TRY IT :: Taking the entries below from the top, restate each line exactly and end with the line containing "β-Al0.75Ga1.25O3/β-Al1.5Ga0.5O3 heterojunction grown".

=== INPUT DATA ===

crystal; theory; remark; result
Y0.5Bi0.5ScO3/Sr0.5Ca0.5Zr0.5Ti0.5O3 heterojunction grown on SrZr0.75Sn0.25O3(001); an ML model of a dielectric-dependent hybrid with spin–orbit coupling; this method failed a lab check; barrier height for holes going from Y0.5Bi0.5ScO3 to Sr0.5Ca0.5Zr0.5Ti0.5O3 0.90 eV
BaSnO3/KTaO3 heterojunction grown on LaScO3(001); an ML model of a dielectric-dependent hybrid with spin–orbit coupling; this method failed a lab check; barrier height for holes going from BaSnO3 to KTaO3 -0.41 eV
β-Al0.75Ga1.25O3/β-Al1.5Ga0.5O3 heterojunction grown on β-Ga2O3(010); an ML model of a dielectric-dependent hybrid with spin–orbit coupling; this method failed a lab check; barrier height for holes going from β-Al0.75Ga1.25O3 to β-Al1.5Ga0.5O3 0.15 eV
LaInO3/K0.5Na0.5Ta0.75Nb0.25O3 heterojunction grown on SrSnO3(001); an ML model of a dielectric-dependent hybrid with spin–orbit coupling; this method failed a lab check; barrier height for holes going from LaInO3 to K0.5Na0.5Ta0.75Nb0.25O3 0.11 eV
Sr0.5Pb0.5Zr0.5Hf0.5O3/Ba0.5Pb0.5Zr0.5Ge0.5O3 heterojunction grown on SrTiO3(001); an ML model of a dielectric-dependent hybrid with spin–orbit coupling; this method failed a lab check; barrier height for holes going from Sr0.5Pb0.5Zr0.5Hf0.5O3 to Ba0.5Pb0.5Zr0.5Ge0.5O3 0.42 eV
AgTaO3/BaGeO3 heterojunction grown on SrTiO3(001); an ML model of a dielectric-dependent hybrid with spin–orbit coupling; this method failed a lab check; barrier height for holes going from AgTaO3 to BaGeO3 0.38 eV
β-AlGaO3/β-Al0.75Ga1.25O3 heterojunction grown on β-Ga2O3(−201); an ML model of a dielectric-dependent hybrid with spin–orbit coupling; this method failed a lab check; barrier height for holes going from β-AlGaO3 to β-Al0.75Ga1.25O3 -0.07 eV
Sr0.5Pb0.5TiO3/CaZrO3 on LaScO3(001); an ML model of a dielectric-dependent hybrid with spin–orbit coupling; this method failed a lab check; barrier height for holes going from Sr0.5Pb0.5TiO3 to CaZrO3 1.43 eV
KTaO3/BiGaO3 heterojunction grown on SrTiO3(001); an ML model of a dielectric-dependent hybrid with spin–orbit coupling; this method failed a lab check; barrier height for holes going from KTaO3 to BiGaO3 -1.07 eV
SrZrO3/K0.5Ag0.5TaO3 heterojunction grown on LaIn0.25Y0.75O3(001); an ML model of a dielectric-dependent hybrid with spin–orbit coupling; this method failed a lab check; barrier height for holes going from SrZrO3 to K0.5Ag0.5TaO3 -0.70 eV
Na0.5Ag0.5SbO3/CaHf0.5Sn0.5O3 on LaGaO3(001); an ML model of a dielectric-dependent hybrid with spin–orbit coupling; this method failed a lab check; barrier height for holes going from Na0.5Ag0.5SbO3 to CaHf0.5Sn0.5O3 1.22 eV
AgTa0.75Nb0.25O3/Sr0.5Pb0.5TiO3 heterojunction grown on BaTiO3(001); an ML model of a dielectric-dependent hybrid with spin–orbit coupling; this method failed a lab check; barrier height for holes going from AgTa0.75Nb0.25O3 to Sr0.5Pb0.5TiO3 -0.40 eV
AgNbO3/AgTaO3 heterojunction grown on BaTiO3(001); an ML model of a dielectric-dependent hybrid with spin–orbit coupling; this method failed a lab check; barrier height for holes going from AgNbO3 to AgTaO3 0.25 eV
NaSbO3/BaZr0.75Hf0.25O3 heterojunction grown on CaTiO3(001); an ML model of a dielectric-dependent hybrid with spin–orbit coupling; this method failed a lab check; barrier height for holes going from NaSbO3 to BaZr0.75Hf0.25O3 -0.82 eV
AgTaO3/CaTiO3 on La0.5Bi0.5ScO3(001); an ML model of a dielectric-dependent hybrid with spin–orbit coupling; this method failed a lab check; barrier height for holes going from AgTaO3 to CaTiO3 0.41 eV
CaZr0.5Ge0.5O3/LaScO3 heterojunction grown on LaAl0.5Ga0.5O3(001); an ML model of a dielectric-dependent hybrid with spin–orbit coupling; this method failed a lab check; barrier height for holes going from CaZr0.5Ge0.5O3 to LaScO3 -0.77 eV
PbTiO3/NaTa0.25Sb0.75O3 heterojunction grown on PrScO3(001); an ML model of a dielectric-dependent hybrid with spin–orbit coupling; this method failed a lab check; barrier height for holes going from PbTiO3 to NaTa0.25Sb0.75O3 1.57 eV
KTaO3/Sr0.5Ca0.5Sn0.75Ge0.25O3 heterojunction grown on SrTiO3(001); an ML model of a dielectric-dependent hybrid with spin–orbit coupling; this method failed a lab check; barrier height for holes going from KTaO3 to Sr0.5Ca0.5Sn0.75Ge0.25O3 0.26 eV
SrZr0.75Hf0.25O3/K0.5Ag0.5Ta0.25Nb0.75O3 heterojunction grown on LaAl0.25Sc0.75O3(001); an ML model of a dielectric-dependent hybrid with spin–orbit coupling; this method failed a lab check; barrier height for holes going from SrZr0.75Hf0.25O3 to K0.5Ag0.5Ta0.25Nb0.75O3 -0.79 eV
KNb0.5Sb0.5O3/CaZrO3 heterojunction grown on SrZr0.5Ti0.5O3(001); an ML model of a dielectric-dependent hybrid with spin–orbit coupling; this method failed a lab check; barrier height for holes going from KNb0.5Sb0.5O3 to CaZrO3 0.08 eV
β-In0.5Ga1.5O3/β-Al0.25In0.5Ga1.25O3 heterojunction grown on β-Al0.5In0.5GaO3(010); an ML model of a dielectric-dependent hybrid with spin–orbit coupling; this method failed a lab check; barrier height for holes going from β-In0.5Ga1.5O3 to β-Al0.25In0.5Ga1.25O3 -0.09 eV
CaSn0.5Ti0.5O3/K0.5Ag0.5Ta0.5Nb0.5O3 heterojunction grown on NdScO3(001); an ML model of a dielectric-dependent hybrid with spin–orbit coupling; this method failed a lab check; barrier height for holes going from CaSn0.5Ti0.5O3 to K0.5Ag0.5Ta0.5Nb0.5O3 -0.66 eV
β-Al1.5In0.5O3/β-Al0.75In0.25GaO3 heterojunction grown on β-Al0.5Ga1.5O3(−201); an ML model of a dielectric-dependent hybrid with spin–orbit coupling; this method failed a lab check; barrier height for holes going from β-Al1.5In0.5O3 to β-Al0.75In0.25GaO3 -0.08 eV
β-Al0.25In0.5Ga1.25O3/β-AlIn0.5Ga0.5O3 heterojunction grown on β-AlIn0.25Ga0.75O3(−201); an ML model of a dielectric-dependent hybrid with spin–orbit coupling; this method failed a lab check; barrier height for holes going from β-Al0.25In0.5Ga1.25O3 to β-AlIn0.5Ga0.5O3 0.16 eV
# Approximate values from a learned model for real and hypothetical materials

ML-r2SCAN with HSE06 band edges gives a N-for-O substitution in Cs₃IO₅ in Cmcm, no. 63 (at the allowed chemical potentials that minimize its formation energy) (remark: further charges may be stable) a formation energy with Fermi level in mid gap of 4.2 eV.
an ML model of the study of a defect (r2SCAN, against HSE06's band edges) gives a Sr-for-Ca substitution in layered perovskite Ca₃Ti₂O₇ (remark: further charges may be stable) a defect's formation energy in mid-gap, under the growth that favours it of 0.2 eV.
an ML model of the study of a defect (r2SCAN, against HSE06's band edges) predicts that interstitial Ag in CaSiO3 in P21/c (remark: further charges may be stable) has a defect's formation energy in mid-gap, under the growth that favours it of 2.3 eV.
ML-r2SCAN+rVV10 with HSE06 band edges predicts that Hf on S's site in NiHf3S6 in P31m (in the growth that favours it most) (remark: further charges may be stable) has a formation energy with Fermi level in mid gap of 4.3 eV.
an ML model of the study of a defect (r2SCAN, against HSE06's band edges) gives a native O interstitial in KPaO₂S in P4mm, no. 99 (remark: further charges may be stable) a defect's formation energy in mid-gap, under the growth that favours it of 1.6 eV.
ML-r2SCAN+rVV10 with HSE06 band edges predicts that F on Te's site in GeTe in Pnma (in the growth that favours it most) (remark: further charges may be stable) has a formation energy with Fermi level in mid gap of 1.4 eV.
ML-r2SCAN+rVV10 with HSE06 band edges predicts that Sn on Sb's site in GaInSb2 in P-4m2 (in the growth that favours it most) (remark: further charges may be stable) has a formation energy with Fermi level in mid gap of 0.4 eV.
ML-r2SCAN with HSE06 band edges gives antisite As on the P sublattice in ZnGeAsP in Cc, no. 9 (at the allowed chemical potentials that minimize its formation energy) (remark: further charges may be stable) a formation energy with Fermi level in mid gap of 0.0 eV.
ML-r2SCAN+rVV10 with HSE06 band edges gives a Te-site vacancy in ordered Ge₀.₅Si₀.₅Te in R3m, no. 160 (at the allowed chemical potentials that minimize its formation energy) (remark: further charges may be stable) a formation energy with Fermi level in mid gap of 1.9 eV.
ML-r2SCAN with HSE06 band edges gives a F-site vacancy in iridium tetrafluoride (IrF₄) in Fdd2, no. 43 (at the allowed chemical potentials that minimize its formation energy) (remark: further charges may be stable) a formation energy with Fermi level in mid gap of 0.9 eV.
an ML model of the study of a defect (r2SCAN+rVV10, against HSE06's band edges) predicts that antisite Sn on the S sublattice in tin(IV) sulfide (SnS₂) in C2/m, no. 12 (remark: further charges may be stable) has a defect's formation energy in mid-gap, under the growth that favours it of 1.4 eV.
ML-r2SCAN+rVV10 with HSE06 band edges gives antisite Se on the Te sublattice in ordered MgTe₀.₅Se₀.₅ in P4̄m2, no. 115 (at the allowed chemical potentials that minimize its formation energy) (remark: further charges may be stable) a formation energy with Fermi level in mid gap of 0.0 eV.
ML-r2SCAN with HSE06 band edges predicts that Mg on Ge's site in Mg2GeS4 in Pnma (in the growth that favours it most) (remark: further charges may be stable) has a formation energy with Fermi level in mid gap of 1.7 eV.
an ML model of the study of a defect (r2SCAN, against HSE06's band edges) gives a H interstitial defect in Zn₄Ga₃Al₅O₁₆ in P1, no. 1 (remark: further charges may be stable) a defect's formation energy in mid-gap, under the growth that favours it of 0.7 eV.
ML-r2SCAN with HSE06 band edges predicts that a Bi-site vacancy in NbPdBi in F4̄3m, no. 216 (at the allowed chemical potentials that minimize its formation energy) (remark: further charges may be stable) has a formation energy with Fermi level in mid gap of 3.6 eV.
an ML model of the study of a defect (r2SCAN+rVV10, against HSE06's band edges) gives a Be interstitial defect in arsenic(III) telluride (As₂Te₃) in P2₁/m, no. 11 (remark: further charges may be stable) a defect's formation energy in mid-gap, under the growth that favours it of 1.4 eV.
an ML model of the study of a defect (r2SCAN, against HSE06's band edges, with one trapped carrier's self-interaction removed) predicts that Li on Be's site in BeS in R3m (remark: further charges may be stable) has a defect's formation energy in mid-gap, under the growth that favours it of 0.0 eV.
an ML model of the study of a defect (r2SCAN, against HSE06's band edges) gives Nb on Ag's site in Ag2CdSiS4 in I-42m (remark: further charges may be stable) a defect's formation energy in mid-gap, under the growth that favours it of 3.0 eV.
ML-r2SCAN with HSE06 band edges predicts that a F-for-O substitution in copper scandium oxide (CuScO₂) in P6₃/mmc, no. 194 (at the allowed chemical potentials that minimize its formation energy) (remark: further charges may be stable) has a formation energy with Fermi level in mid gap of 2.2 eV.
ML-r2SCAN+rVV10 with HSE06 band edges predicts that a native Ca interstitial in ordered Sr₀.₅Ca₀.₅S in P4/nmm, no. 129 (at the allowed chemical potentials that minimize its formation energy) (remark: further charges may be stable) has a formation energy with Fermi level in mid gap of 1.2 eV.
ML-r2SCAN with HSE06 band edges gives a Tb-for-La substitution in lanthanum oxyfluoride (LaOF) in R3̄m, no. 166 (at the allowed chemical potentials that minimize its formation energy) (remark: further charges may be stable) a formation energy with Fermi level in mid gap of 0.2 eV.
an ML model of the study of a defect (r2SCAN+rVV10, against HSE06's band edges) predicts that a H interstitial defect in Nb₃Sb₂Te₅ in I4̄3m, no. 217 (remark: further charges may be stable) has a defect's formation energy in mid-gap, under the growth that favours it of 1.5 eV.
ML-r2SCAN with HSE06 band edges predicts that P on Ge's site in Ag2GeS3 in Cmc21 (in the growth that favours it most) (remark: further charges may be stable) has a formation energy with Fermi level in mid gap of 0.6 eV.
ML-r2SCAN with HSE06 band edges gives antisite Ba on the As sublattice in barium pyroarsenate (Ba₂As₂O₇) in P2₁, no. 4 (at the allowed chemical potentials that minimize its formation energy) (remark: further charges may be stable) a formation energy with Fermi level in mid gap of 4.4 eV.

# Machine-learning estimates for known or invented materials

Q: What does ML-r²SCAN give for Sr3CaO4 (space group Cm) (temperature: 300)?
A: The isotopically pure average lattice thermal conductivity at 300 K (r2SCAN, BTE) is 8.6 W/(m K).

Task: estimate the ML-r²SCAN result for NaSbI4 (space group C2/m) (for T = 300 K).
Answer: lattice thermal conductivity without isotope scattering 0.68 W/(m K)

Task: estimate the ML-r²SCAN result for ClScSe2 (space group C2/m) (for T = 300 K).
Answer: lattice thermal conductivity without isotope scattering 2.61 W/(m K)

Q: What does ML-r²SCAN give for TmScWO6 (space group P-31c) (for T = 300 K)?
A: The lattice thermal conductivity without isotope scattering is 5.9 W/(m K).

Task: estimate the ML-r²SCAN result for BaWO4 (space group Cmcm) (at 300 K).
Answer: lattice thermal conductivity without isotope scattering 3.3 W/(m K)

Q: What does ML-r2SCAN+U give for Sr2Co(SO3)3 (space group P-1) (for T = 300 K)?
A: The lattice thermal conductivity without isotope scattering is 1.37 W/(m K).

Q: What does ML-r²SCAN give for GaTiAsO6 (space group P21/c) (temperature: 300)?
A: The isotopically pure average lattice thermal conductivity at 300 K (r2SCAN, BTE) is 8.4 W/(m K).

Task: estimate the ML-r2SCAN+U result for CoPdRuO6 (space group P-31c) (for T = 300 K).
Answer: lattice thermal conductivity without isotope scattering 10.5 W/(m K)

Task: estimate the ML-r²SCAN result for AgVSnSe2S2 (space group Imm2) (for T = 300 K).
Answer: lattice thermal conductivity without isotope scattering 1.81 W/(m K)

Q: What does ML-r²SCAN give for Na2Ni3TiO6 (space group Cm)?
A: The isotopically pure average lattice thermal conductivity at 300 K (r2SCAN, BTE) is 7.5 W/(m K).

Task: estimate the ML-r²SCAN result for CuSc3O6 (space group C2/m).
Answer: isotopically pure average lattice thermal conductivity at 300 K (r2SCAN, BTE) 9.3 W/(m K)

Q: What does ML-r2SCAN+U+rVV10 give for Cs2MoBr2Cl4 (space group I4/mmm) (at 300 K)?
A: The lattice thermal conductivity without isotope scattering is 0.60 W/(m K).

Task: estimate the ML-r²SCAN result for Sr2Ca3Sn2Te5Ru2 (space group C2) (temperature: 300).
Answer: isotopically pure average lattice thermal conductivity at 300 K (r2SCAN, BTE) 0.98 W/(m K)

Q: What does ML-r²SCAN give for Zn2BeO3 (space group P63mc) (for T = 300 K)?
A: The lattice thermal conductivity without isotope scattering is 24.3 W/(m K).

Q: What does ML-r2SCAN+rVV10 give for C20H25NO4 (space group P1)?
A: The isotopically pure average lattice thermal conductivity at 300 K (r2SCAN, BTE) is 1.38 W/(m K).

Task: estimate the ML-r2SCAN+rVV10 result for Cu6TaNbS8 (space group P-4m2) (at 300 K).
Answer: lattice thermal conductivity without isotope scattering 4.5 W/(m K)

Task: estimate the ML-r²SCAN result for CsKAl2Cu2Te8 (space group P1) (at 300 K).
Answer: lattice thermal conductivity without isotope scattering 0.33 W/(m K)

Task: estimate the ML-r2SCAN+rVV10 result for Sn3As2Te2S4 (space group R-3m) (temperature: 300).
Answer: isotopically pure average lattice thermal conductivity at 300 K (r2SCAN, BTE) 1.14 W/(m K)

Task: estimate the ML-r²SCAN result for CdMg4O5 (space group I-4m2) (at 300 K).
Answer: lattice thermal conductivity without isotope scattering 24.5 W/(m K)

Task: estimate the ML-r2SCAN+U result for Y2FeAlO6 (space group R3) (at 300 K).
Answer: lattice thermal conductivity without isotope scattering 5.6 W/(m K)

Task: estimate the ML-r²SCAN result for Al32O47 (space group P2).
Answer: isotopically pure average lattice thermal conductivity at 300 K (r2SCAN, BTE) 20.5 W/(m K)

Task: estimate the ML-r2SCAN+rVV10 result for HfPWCl7 (space group P63/m) (for T = 300 K).
Answer: lattice thermal conductivity without isotope scattering 0.86 W/(m K)

Task: estimate the ML-r²SCAN result for Cd3Te2O (space group Cc).
Answer: isotopically pure average lattice thermal conductivity at 300 K (r2SCAN, BTE) 1.88 W/(m K)

Task: estimate the ML-r²SCAN result for Ag2HgGeS4 (space group Pmn21) (for T = 300 K).
Answer: lattice thermal conductivity without isotope scattering 0.41 W/(m K)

===

RESULT OF THIS EXERCISE ::
crystal; theory; remark; result
Y0.5Bi0.5ScO3/Sr0.5Ca0.5Zr0.5Ti0.5O3 heterojunction grown on SrZr0.75Sn0.25O3(001); an ML model of a dielectric-dependent hybrid with spin–orbit coupling; this method failed a lab check; barrier height for holes going from Y0.5Bi0.5ScO3 to Sr0.5Ca0.5Zr0.5Ti0.5O3 0.90 eV
BaSnO3/KTaO3 heterojunction grown on LaScO3(001); an ML model of a dielectric-dependent hybrid with spin–orbit coupling; this method failed a lab check; barrier height for holes going from BaSnO3 to KTaO3 -0.41 eV
β-Al0.75Ga1.25O3/β-Al1.5Ga0.5O3 heterojunction grown on β-Ga2O3(010); an ML model of a dielectric-dependent hybrid with spin–orbit coupling; this method failed a lab check; barrier height for holes going from β-Al0.75Ga1.25O3 to β-Al1.5Ga0.5O3 0.15 eV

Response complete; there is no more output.